Given the listing below, write out exactly the lines starting with the line that has "W_sep 3.61 J/m^2" and going on through the line that has "W_sep 2.7 J/m^2", both kept.

:: Provided data ::
┌──
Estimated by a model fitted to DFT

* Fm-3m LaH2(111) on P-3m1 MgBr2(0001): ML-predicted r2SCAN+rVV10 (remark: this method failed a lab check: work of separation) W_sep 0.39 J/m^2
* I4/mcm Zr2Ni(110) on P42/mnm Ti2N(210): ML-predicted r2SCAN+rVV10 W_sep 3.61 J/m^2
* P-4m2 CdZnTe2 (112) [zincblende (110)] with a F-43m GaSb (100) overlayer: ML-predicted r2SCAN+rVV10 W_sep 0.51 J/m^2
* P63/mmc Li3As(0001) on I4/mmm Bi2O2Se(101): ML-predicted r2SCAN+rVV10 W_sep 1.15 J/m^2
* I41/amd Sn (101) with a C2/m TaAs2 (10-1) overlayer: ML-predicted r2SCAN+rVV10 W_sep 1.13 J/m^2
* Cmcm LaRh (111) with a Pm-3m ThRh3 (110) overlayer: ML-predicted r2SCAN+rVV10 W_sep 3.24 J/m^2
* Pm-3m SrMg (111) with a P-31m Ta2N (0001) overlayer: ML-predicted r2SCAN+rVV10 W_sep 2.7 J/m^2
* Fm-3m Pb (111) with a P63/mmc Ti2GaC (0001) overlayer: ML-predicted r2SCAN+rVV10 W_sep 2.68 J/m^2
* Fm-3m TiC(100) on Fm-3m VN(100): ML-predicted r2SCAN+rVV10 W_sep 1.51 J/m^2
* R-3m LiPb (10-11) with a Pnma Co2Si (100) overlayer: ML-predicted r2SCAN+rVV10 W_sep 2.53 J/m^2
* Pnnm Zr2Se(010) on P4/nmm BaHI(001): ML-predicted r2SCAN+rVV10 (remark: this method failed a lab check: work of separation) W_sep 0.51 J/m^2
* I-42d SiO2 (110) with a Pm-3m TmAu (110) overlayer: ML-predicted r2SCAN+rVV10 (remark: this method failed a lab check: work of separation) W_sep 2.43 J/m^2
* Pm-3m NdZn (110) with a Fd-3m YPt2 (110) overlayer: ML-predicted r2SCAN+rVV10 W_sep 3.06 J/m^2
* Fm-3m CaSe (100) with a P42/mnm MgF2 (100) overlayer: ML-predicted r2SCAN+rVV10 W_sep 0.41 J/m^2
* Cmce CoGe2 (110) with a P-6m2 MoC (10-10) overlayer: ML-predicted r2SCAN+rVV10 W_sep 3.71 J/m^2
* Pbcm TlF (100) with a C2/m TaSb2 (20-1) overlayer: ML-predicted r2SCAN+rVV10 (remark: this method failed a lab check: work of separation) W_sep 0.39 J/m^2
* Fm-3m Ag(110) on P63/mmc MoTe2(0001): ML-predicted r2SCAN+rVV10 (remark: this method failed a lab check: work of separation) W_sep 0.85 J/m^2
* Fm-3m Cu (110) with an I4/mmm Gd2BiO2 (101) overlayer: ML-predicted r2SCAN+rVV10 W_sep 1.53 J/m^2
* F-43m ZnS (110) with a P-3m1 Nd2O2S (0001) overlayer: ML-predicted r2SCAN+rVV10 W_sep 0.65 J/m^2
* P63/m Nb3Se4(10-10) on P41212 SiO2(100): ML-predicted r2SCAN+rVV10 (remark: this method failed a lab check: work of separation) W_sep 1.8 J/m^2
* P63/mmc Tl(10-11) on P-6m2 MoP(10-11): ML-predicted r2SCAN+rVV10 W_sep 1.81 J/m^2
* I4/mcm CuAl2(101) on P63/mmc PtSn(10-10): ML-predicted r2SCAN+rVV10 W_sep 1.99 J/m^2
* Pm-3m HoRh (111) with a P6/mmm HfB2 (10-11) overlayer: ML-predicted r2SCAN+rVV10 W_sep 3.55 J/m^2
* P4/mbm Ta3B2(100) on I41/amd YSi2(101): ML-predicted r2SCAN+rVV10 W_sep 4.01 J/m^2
└──
:: Solution for this exercise ::
* I4/mcm Zr2Ni(110) on P42/mnm Ti2N(210): ML-predicted r2SCAN+rVV10 W_sep 3.61 J/m^2
* P-4m2 CdZnTe2 (112) [zincblende (110)] with a F-43m GaSb (100) overlayer: ML-predicted r2SCAN+rVV10 W_sep 0.51 J/m^2
* P63/mmc Li3As(0001) on I4/mmm Bi2O2Se(101): ML-predicted r2SCAN+rVV10 W_sep 1.15 J/m^2
* I41/amd Sn (101) with a C2/m TaAs2 (10-1) overlayer: ML-predicted r2SCAN+rVV10 W_sep 1.13 J/m^2
* Cmcm LaRh (111) with a Pm-3m ThRh3 (110) overlayer: ML-predicted r2SCAN+rVV10 W_sep 3.24 J/m^2
* Pm-3m SrMg (111) with a P-31m Ta2N (0001) overlayer: ML-predicted r2SCAN+rVV10 W_sep 2.7 J/m^2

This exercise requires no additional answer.